◆ PROBLEM TO SOLVE ◆
Write out the following listing's lines from the one with "At the ML-DFT (r2SCAN) level, cubic Ga₄As₃N" to the one with "junction between potassium", exactly, with both included and no others.

◆ RECORDS FOR PROCESSING ◆
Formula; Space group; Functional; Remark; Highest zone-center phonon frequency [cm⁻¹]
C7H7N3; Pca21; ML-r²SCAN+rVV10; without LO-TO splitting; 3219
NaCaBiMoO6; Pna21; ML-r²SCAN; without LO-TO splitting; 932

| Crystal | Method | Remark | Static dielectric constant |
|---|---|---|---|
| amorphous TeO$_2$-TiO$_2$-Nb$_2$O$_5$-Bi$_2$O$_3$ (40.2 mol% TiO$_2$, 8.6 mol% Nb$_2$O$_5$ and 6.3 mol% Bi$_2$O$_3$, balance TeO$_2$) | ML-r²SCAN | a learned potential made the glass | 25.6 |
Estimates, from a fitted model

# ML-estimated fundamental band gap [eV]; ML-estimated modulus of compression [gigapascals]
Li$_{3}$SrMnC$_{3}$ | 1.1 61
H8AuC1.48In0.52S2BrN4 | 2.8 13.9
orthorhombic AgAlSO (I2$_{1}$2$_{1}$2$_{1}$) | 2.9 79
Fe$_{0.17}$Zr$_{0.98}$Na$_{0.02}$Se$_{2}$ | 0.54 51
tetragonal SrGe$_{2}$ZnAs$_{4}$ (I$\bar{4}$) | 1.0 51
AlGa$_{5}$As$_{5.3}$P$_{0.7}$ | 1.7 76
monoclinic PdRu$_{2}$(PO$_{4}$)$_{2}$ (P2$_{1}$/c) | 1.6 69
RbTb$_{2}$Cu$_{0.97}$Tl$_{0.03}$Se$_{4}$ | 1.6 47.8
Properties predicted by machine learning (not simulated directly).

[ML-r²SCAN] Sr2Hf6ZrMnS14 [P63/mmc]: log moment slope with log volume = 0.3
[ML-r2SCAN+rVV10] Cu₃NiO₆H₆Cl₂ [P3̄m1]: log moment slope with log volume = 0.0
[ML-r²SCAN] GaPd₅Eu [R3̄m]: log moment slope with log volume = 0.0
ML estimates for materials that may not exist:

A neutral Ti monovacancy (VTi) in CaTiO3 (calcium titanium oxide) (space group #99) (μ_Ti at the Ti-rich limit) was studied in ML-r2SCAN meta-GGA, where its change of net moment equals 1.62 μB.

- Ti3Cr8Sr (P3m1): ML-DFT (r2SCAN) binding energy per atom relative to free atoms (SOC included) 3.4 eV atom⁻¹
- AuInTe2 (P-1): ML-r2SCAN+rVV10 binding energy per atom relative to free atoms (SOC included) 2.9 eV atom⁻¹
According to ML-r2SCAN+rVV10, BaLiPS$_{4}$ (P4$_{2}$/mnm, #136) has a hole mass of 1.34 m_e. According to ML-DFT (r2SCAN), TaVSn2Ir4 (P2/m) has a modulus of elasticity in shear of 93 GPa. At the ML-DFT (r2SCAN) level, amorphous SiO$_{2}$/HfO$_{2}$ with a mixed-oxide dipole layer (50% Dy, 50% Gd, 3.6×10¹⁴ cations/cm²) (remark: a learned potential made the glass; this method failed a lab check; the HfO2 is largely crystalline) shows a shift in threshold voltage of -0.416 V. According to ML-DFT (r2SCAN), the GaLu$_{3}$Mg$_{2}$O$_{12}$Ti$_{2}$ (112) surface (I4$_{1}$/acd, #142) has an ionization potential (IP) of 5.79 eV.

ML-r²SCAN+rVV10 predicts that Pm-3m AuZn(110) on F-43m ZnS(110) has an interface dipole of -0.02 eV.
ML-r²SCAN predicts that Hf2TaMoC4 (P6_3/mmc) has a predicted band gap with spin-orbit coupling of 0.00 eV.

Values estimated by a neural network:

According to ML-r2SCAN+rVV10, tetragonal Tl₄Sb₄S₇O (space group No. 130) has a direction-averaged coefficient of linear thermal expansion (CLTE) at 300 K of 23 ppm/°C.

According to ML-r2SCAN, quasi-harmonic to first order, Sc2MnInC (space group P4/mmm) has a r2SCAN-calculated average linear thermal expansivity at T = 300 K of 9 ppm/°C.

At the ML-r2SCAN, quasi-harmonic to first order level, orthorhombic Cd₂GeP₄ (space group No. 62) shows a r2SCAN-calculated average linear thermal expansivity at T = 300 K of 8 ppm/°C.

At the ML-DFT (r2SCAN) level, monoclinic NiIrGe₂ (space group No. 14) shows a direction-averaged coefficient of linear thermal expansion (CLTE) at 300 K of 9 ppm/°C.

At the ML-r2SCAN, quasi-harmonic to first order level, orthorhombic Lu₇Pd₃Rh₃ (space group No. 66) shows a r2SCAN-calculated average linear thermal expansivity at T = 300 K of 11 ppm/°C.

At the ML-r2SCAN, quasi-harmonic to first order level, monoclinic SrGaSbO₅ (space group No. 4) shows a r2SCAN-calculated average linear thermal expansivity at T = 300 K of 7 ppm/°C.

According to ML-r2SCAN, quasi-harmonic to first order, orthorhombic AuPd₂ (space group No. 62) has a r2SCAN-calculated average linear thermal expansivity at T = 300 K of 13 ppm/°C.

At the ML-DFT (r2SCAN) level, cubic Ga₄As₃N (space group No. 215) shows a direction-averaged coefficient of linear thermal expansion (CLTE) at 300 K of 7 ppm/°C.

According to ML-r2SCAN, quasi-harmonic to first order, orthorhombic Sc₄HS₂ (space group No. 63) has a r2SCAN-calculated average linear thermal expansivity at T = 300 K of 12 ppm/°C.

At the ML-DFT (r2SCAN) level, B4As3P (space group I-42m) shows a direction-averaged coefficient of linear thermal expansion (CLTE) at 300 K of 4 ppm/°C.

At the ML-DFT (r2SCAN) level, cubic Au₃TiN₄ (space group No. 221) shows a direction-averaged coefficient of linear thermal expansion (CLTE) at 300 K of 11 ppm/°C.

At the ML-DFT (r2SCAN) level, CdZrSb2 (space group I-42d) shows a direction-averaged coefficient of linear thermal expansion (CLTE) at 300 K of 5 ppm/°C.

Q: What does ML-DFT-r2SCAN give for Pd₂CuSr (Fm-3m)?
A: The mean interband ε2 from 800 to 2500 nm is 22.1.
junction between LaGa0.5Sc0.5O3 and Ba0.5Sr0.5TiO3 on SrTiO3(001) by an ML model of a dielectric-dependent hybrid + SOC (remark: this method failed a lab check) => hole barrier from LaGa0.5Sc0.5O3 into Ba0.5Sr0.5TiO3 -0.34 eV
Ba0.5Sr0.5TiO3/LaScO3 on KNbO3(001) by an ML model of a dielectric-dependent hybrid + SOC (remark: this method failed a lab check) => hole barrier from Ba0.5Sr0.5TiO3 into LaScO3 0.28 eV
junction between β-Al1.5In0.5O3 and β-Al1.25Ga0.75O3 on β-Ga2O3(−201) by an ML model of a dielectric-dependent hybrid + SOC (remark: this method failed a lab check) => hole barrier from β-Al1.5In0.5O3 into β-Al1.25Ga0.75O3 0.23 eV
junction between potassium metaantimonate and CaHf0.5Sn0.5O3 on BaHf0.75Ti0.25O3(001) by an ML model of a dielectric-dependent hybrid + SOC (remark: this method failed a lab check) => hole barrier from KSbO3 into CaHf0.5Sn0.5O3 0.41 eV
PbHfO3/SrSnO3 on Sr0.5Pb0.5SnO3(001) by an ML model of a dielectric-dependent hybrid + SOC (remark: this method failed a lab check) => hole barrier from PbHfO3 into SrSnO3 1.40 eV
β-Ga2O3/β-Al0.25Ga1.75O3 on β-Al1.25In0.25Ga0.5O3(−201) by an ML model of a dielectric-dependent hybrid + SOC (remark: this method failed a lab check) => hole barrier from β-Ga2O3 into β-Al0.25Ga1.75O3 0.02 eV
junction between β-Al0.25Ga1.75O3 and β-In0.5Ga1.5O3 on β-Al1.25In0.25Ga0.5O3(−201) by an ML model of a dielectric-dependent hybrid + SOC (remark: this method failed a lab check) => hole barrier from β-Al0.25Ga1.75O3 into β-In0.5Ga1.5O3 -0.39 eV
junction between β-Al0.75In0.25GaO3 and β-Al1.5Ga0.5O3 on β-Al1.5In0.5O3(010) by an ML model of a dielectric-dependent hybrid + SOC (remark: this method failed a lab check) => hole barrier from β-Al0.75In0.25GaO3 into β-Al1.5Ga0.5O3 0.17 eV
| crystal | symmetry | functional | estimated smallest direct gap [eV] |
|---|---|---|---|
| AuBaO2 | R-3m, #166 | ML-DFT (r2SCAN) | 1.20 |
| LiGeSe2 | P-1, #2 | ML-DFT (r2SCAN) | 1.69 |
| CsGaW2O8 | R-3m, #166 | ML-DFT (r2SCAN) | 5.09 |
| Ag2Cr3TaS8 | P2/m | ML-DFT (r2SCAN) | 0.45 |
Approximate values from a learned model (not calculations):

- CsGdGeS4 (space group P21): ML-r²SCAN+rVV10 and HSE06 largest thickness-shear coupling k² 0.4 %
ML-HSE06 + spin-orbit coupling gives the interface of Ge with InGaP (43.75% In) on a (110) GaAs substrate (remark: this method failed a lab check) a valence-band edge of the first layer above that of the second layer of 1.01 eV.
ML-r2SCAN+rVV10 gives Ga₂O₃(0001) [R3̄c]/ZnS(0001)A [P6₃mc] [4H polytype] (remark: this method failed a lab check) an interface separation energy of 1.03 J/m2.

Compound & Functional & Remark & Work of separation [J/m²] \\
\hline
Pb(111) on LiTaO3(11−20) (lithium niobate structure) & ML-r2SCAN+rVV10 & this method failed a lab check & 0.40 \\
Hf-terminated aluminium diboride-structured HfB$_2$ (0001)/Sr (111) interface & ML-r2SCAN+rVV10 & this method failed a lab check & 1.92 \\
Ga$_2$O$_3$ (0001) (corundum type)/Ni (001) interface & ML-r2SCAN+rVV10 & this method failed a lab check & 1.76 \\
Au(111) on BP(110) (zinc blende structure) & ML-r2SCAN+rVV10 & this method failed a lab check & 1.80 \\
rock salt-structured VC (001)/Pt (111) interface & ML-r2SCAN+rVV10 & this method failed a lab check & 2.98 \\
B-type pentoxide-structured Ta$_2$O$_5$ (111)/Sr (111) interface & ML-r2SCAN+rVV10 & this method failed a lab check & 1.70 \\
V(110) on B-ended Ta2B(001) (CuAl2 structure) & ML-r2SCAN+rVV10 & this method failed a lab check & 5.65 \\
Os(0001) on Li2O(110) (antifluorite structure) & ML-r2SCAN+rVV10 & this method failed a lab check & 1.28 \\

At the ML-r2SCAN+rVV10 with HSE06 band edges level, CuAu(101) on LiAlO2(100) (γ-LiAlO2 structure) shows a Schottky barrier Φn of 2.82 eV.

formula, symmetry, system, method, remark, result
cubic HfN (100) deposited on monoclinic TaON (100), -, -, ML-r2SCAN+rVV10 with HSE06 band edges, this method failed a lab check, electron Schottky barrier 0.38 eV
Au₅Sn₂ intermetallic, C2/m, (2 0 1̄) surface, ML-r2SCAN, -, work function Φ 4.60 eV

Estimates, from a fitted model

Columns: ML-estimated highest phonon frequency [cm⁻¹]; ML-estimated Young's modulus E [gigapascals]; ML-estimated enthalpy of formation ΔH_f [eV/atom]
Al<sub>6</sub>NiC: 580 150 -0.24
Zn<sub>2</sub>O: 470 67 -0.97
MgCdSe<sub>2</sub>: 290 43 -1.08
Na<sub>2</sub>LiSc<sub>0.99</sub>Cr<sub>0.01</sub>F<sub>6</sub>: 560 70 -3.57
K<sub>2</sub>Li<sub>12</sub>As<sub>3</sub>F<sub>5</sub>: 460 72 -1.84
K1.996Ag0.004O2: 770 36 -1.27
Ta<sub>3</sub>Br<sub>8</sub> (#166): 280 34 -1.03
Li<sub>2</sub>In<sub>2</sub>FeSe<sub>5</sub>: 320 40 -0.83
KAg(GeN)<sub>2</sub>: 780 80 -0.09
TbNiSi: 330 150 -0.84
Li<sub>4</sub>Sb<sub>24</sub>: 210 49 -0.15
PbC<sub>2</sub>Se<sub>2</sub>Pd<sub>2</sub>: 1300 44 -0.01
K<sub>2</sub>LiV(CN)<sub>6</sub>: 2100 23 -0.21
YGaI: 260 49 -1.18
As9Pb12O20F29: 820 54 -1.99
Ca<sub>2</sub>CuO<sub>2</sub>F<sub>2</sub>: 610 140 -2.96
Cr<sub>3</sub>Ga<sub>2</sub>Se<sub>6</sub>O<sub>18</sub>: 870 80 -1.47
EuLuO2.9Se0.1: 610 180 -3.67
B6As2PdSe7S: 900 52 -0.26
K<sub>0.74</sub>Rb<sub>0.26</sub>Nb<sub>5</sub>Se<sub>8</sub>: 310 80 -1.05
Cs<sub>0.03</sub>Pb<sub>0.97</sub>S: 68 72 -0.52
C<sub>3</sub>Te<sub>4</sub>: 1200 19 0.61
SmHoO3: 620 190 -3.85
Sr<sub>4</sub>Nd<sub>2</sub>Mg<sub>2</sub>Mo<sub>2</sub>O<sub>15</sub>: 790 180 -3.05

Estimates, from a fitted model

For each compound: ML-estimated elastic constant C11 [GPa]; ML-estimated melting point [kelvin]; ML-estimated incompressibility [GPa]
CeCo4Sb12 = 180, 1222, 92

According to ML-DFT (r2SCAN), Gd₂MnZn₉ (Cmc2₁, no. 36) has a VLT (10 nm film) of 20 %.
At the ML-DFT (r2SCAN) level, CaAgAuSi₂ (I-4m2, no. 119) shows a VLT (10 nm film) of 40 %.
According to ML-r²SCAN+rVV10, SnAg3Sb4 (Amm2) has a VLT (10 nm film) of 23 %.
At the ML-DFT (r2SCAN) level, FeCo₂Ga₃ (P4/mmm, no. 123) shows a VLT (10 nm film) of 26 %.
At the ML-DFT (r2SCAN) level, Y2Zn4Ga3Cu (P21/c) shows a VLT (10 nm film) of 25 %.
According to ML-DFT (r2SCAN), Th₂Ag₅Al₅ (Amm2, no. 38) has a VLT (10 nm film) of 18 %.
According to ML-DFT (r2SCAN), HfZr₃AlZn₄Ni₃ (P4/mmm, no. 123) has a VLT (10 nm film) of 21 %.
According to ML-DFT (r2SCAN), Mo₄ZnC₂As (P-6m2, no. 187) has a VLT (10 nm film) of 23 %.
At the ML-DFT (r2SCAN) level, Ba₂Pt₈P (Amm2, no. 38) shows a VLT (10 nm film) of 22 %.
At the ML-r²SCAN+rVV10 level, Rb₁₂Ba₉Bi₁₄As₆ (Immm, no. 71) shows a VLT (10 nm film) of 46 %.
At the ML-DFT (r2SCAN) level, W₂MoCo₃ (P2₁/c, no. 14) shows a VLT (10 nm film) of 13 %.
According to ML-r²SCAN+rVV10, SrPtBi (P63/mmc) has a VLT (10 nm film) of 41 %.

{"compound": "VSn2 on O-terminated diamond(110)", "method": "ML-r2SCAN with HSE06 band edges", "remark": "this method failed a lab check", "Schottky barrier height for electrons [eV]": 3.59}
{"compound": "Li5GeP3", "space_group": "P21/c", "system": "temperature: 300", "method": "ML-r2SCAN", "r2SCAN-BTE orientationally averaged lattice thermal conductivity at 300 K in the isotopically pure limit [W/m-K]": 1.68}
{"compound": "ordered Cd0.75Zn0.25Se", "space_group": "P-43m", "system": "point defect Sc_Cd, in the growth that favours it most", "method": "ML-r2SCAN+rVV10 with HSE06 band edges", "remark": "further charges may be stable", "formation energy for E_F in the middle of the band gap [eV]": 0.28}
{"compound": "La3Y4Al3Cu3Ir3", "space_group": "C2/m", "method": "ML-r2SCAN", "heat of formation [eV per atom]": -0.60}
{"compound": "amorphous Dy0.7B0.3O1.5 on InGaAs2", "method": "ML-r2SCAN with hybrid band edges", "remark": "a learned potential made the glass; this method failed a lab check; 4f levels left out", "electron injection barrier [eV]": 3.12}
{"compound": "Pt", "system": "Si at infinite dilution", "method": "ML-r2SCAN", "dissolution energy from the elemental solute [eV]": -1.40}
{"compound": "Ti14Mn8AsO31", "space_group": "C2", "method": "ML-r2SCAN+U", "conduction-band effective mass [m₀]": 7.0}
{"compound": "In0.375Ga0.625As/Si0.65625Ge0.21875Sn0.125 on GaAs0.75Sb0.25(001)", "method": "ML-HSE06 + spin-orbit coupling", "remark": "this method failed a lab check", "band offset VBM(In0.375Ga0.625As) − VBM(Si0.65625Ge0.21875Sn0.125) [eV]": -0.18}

◆ YOUR RESPONSE ◆
At the ML-DFT (r2SCAN) level, cubic Ga₄As₃N (space group No. 215) shows a direction-averaged coefficient of linear thermal expansion (CLTE) at 300 K of 7 ppm/°C.

According to ML-r2SCAN, quasi-harmonic to first order, orthorhombic Sc₄HS₂ (space group No. 63) has a r2SCAN-calculated average linear thermal expansivity at T = 300 K of 12 ppm/°C.

At the ML-DFT (r2SCAN) level, B4As3P (space group I-42m) shows a direction-averaged coefficient of linear thermal expansion (CLTE) at 300 K of 4 ppm/°C.

At the ML-DFT (r2SCAN) level, cubic Au₃TiN₄ (space group No. 221) shows a direction-averaged coefficient of linear thermal expansion (CLTE) at 300 K of 11 ppm/°C.

At the ML-DFT (r2SCAN) level, CdZrSb2 (space group I-42d) shows a direction-averaged coefficient of linear thermal expansion (CLTE) at 300 K of 5 ppm/°C.

Q: What does ML-DFT-r2SCAN give for Pd₂CuSr (Fm-3m)?
A: The mean interband ε2 from 800 to 2500 nm is 22.1.
junction between LaGa0.5Sc0.5O3 and Ba0.5Sr0.5TiO3 on SrTiO3(001) by an ML model of a dielectric-dependent hybrid + SOC (remark: this method failed a lab check) => hole barrier from LaGa0.5Sc0.5O3 into Ba0.5Sr0.5TiO3 -0.34 eV
Ba0.5Sr0.5TiO3/LaScO3 on KNbO3(001) by an ML model of a dielectric-dependent hybrid + SOC (remark: this method failed a lab check) => hole barrier from Ba0.5Sr0.5TiO3 into LaScO3 0.28 eV
junction between β-Al1.5In0.5O3 and β-Al1.25Ga0.75O3 on β-Ga2O3(−201) by an ML model of a dielectric-dependent hybrid + SOC (remark: this method failed a lab check) => hole barrier from β-Al1.5In0.5O3 into β-Al1.25Ga0.75O3 0.23 eV
junction between potassium metaantimonate and CaHf0.5Sn0.5O3 on BaHf0.75Ti0.25O3(001) by an ML model of a dielectric-dependent hybrid + SOC (remark: this method failed a lab check) => hole barrier from KSbO3 into CaHf0.5Sn0.5O3 0.41 eV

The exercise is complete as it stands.